A faithful transcription of all the records is required.
Data supplied START
Calculated properties

Task: estimate the r2SCAN result for orthorhombic Ca3GaGe3 (Imm2, #44).
Answer: permittivity at 633 nm (ε1) 8.1 and permittivity at 633 nm (ε2) 7.9

Task: estimate the r2SCAN result for Ti6Ni5Pd (C2/m).
Answer: energy of formation -0.38 eV/atom

Task: estimate the r²SCAN shifted to the HSE06 gap result for La2GeRuO8 (C2).
Answer: calculated onset above band gap 0.08 eV, onset of direct absorption at 10 per μm 2.28 eV, direct absorption at 589 nm 1.1 per μm and efficiency of an ideal solar cell 0.5 μm thick by direct absorption 17.8 %

Task: estimate the r²SCAN+U result for rhombohedral GaAlV2O6 (R3, #146).
Answer: energy above hull 48 meV/atom and density 5.06 g/cm³

Task: estimate the r²SCAN+rVV10 result for triclinic C24H12I4N2 (P-1, #2).
Answer: mean Bader basin volume (C) 11.4 Å³, mean Bader basin volume (H) 6.7 Å³, mean Bader basin volume (N) 15.5 Å³ and mean Bader basin volume (I) 41.8 Å³

Task: estimate the r2SCAN result for Mg3Ru5P4 (Pm).
Answer: electrons per atom (filled shells, Ru 4d) 7.5, band centre from the Fermi level (filled shells, Ru 4d) -2.80 eV, electrons per atom (filled shells, P 3p) 3.7 and band centre from the Fermi level (filled shells, P 3p) -5.22 eV

Task: estimate the r2SCAN result for tetragonal Hf3Ir5B2 (P4/mbm, #127) (remark: metallic, and in good metals electrons carry most of the heat).
Answer: bulk over shear modulus 1.95, longitudinal sound speed 5.11 km/s, transverse sound speed 2.82 km/s, mean sound speed 3.15 km/s, Debye temperature 385 K and minimum lattice thermal conductivity 1.0 W/(m K)

Task: estimate the r2SCAN result for tetragonal LaAgInGa2 (I-4m2, #119).
Answer: interband ε2 (3 eV) 15 and interband ε2 (5 eV) 7.3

Calculated properties

With WC, we obtain for orthorhombic zinc tin nitride in Pna21, No. 33 (remark: doubtful: it includes the strain energy of another functional's geometry) a formation energy of -0.1 eV/atom.

Calculations on AgGaSe2 in P-4m2 with r²SCAN yield an energy difference ΔE with respect to the I-42d phase of 35.36 meV/atom.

Calculated properties

Compound & Symmetry & Functional & Result \\
\hline
InCu$_3$ & #221 & r2SCAN & density of states within about 0.2 eV of the Fermi energy 0.281 states/eV per atom; average v$_F$ 11.75 10⁵ m/s; intraband plasma frequency ω$_p$ (isotropic average) 8.951 eV; (ρλ)_avg over directions 7.689 10⁻¹⁶ Ω m² \\
alpha-ThSi2-type lanthanum disilicide & - & r2SCAN & density of states within about 0.2 eV of the Fermi energy 0.423 states/eV per atom; intraband plasma frequency ω$_p$ (isotropic average) 4.971 eV; in-plane Drude plasma frequency 5.089 eV; c-axis Drude plasma frequency 4.726 eV; (ρλ)_avg over directions 14.63 10⁻¹⁶ Ω m²; basal-plane ρλ 13.97 10⁻¹⁶ Ω m² \\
Data supplied END
- Your solution
Calculated properties

Task: estimate the r2SCAN result for orthorhombic Ca3GaGe3 (Imm2, #44).
Answer: permittivity at 633 nm (ε1) 8.1 and permittivity at 633 nm (ε2) 7.9

Task: estimate the r2SCAN result for Ti6Ni5Pd (C2/m).
Answer: energy of formation -0.38 eV/atom

Task: estimate the r²SCAN shifted to the HSE06 gap result for La2GeRuO8 (C2).
Answer: calculated onset above band gap 0.08 eV, onset of direct absorption at 10 per μm 2.28 eV, direct absorption at 589 nm 1.1 per μm and efficiency of an ideal solar cell 0.5 μm thick by direct absorption 17.8 %

Task: estimate the r²SCAN+U result for rhombohedral GaAlV2O6 (R3, #146).
Answer: energy above hull 48 meV/atom and density 5.06 g/cm³

Task: estimate the r²SCAN+rVV10 result for triclinic C24H12I4N2 (P-1, #2).
Answer: mean Bader basin volume (C) 11.4 Å³, mean Bader basin volume (H) 6.7 Å³, mean Bader basin volume (N) 15.5 Å³ and mean Bader basin volume (I) 41.8 Å³

Task: estimate the r2SCAN result for Mg3Ru5P4 (Pm).
Answer: electrons per atom (filled shells, Ru 4d) 7.5, band centre from the Fermi level (filled shells, Ru 4d) -2.80 eV, electrons per atom (filled shells, P 3p) 3.7 and band centre from the Fermi level (filled shells, P 3p) -5.22 eV

Task: estimate the r2SCAN result for tetragonal Hf3Ir5B2 (P4/mbm, #127) (remark: metallic, and in good metals electrons carry most of the heat).
Answer: bulk over shear modulus 1.95, longitudinal sound speed 5.11 km/s, transverse sound speed 2.82 km/s, mean sound speed 3.15 km/s, Debye temperature 385 K and minimum lattice thermal conductivity 1.0 W/(m K)

Task: estimate the r2SCAN result for tetragonal LaAgInGa2 (I-4m2, #119).
Answer: interband ε2 (3 eV) 15 and interband ε2 (5 eV) 7.3

Calculated properties

With WC, we obtain for orthorhombic zinc tin nitride in Pna21, No. 33 (remark: doubtful: it includes the strain energy of another functional's geometry) a formation energy of -0.1 eV/atom.

Calculations on AgGaSe2 in P-4m2 with r²SCAN yield an energy difference ΔE with respect to the I-42d phase of 35.36 meV/atom.

Calculated properties

Compound & Symmetry & Functional & Result \\
\hline
InCu$_3$ & #221 & r2SCAN & density of states within about 0.2 eV of the Fermi energy 0.281 states/eV per atom; average v$_F$ 11.75 10⁵ m/s; intraband plasma frequency ω$_p$ (isotropic average) 8.951 eV; (ρλ)_avg over directions 7.689 10⁻¹⁶ Ω m² \\
alpha-ThSi2-type lanthanum disilicide & - & r2SCAN & density of states within about 0.2 eV of the Fermi energy 0.423 states/eV per atom; intraband plasma frequency ω$_p$ (isotropic average) 4.971 eV; in-plane Drude plasma frequency 5.089 eV; c-axis Drude plasma frequency 4.726 eV; (ρλ)_avg over directions 14.63 10⁻¹⁶ Ω m²; basal-plane ρλ 13.97 10⁻¹⁶ Ω m² \\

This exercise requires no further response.